> ABOUT THIS EXERCISE:
Print all of the records below again without a single difference.

> STUDY MATERIAL:
Estimates from a network trained on simulations (not calculations).

[ML-r²SCAN] BaYAu2Fe2 (P21): daylight through a 10 nm film = 30.2 %
[ML-r²SCAN] ordered Na1.5Li0.5Hf0.75Zr0.25H6 (P42/mnm, no. 136): gap slope with pressure = -20 meV/GPa
[ML-r²SCAN] KBaVO4 (P212121, no. 19), for T = 300 K: median lifetime (heat carriers) = 3.33 ps
[ML-r2SCAN shifted to the HSE06 gap] scheelite-type thulium vanadate: Abbe number = 23.8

> SOLUTION TO THE EXERCISE:
Estimates from a network trained on simulations (not calculations).

[ML-r²SCAN] BaYAu2Fe2 (P21): daylight through a 10 nm film = 30.2 %
[ML-r²SCAN] ordered Na1.5Li0.5Hf0.75Zr0.25H6 (P42/mnm, no. 136): gap slope with pressure = -20 meV/GPa
[ML-r²SCAN] KBaVO4 (P212121, no. 19), for T = 300 K: median lifetime (heat carriers) = 3.33 ps
[ML-r2SCAN shifted to the HSE06 gap] scheelite-type thulium vanadate: Abbe number = 23.8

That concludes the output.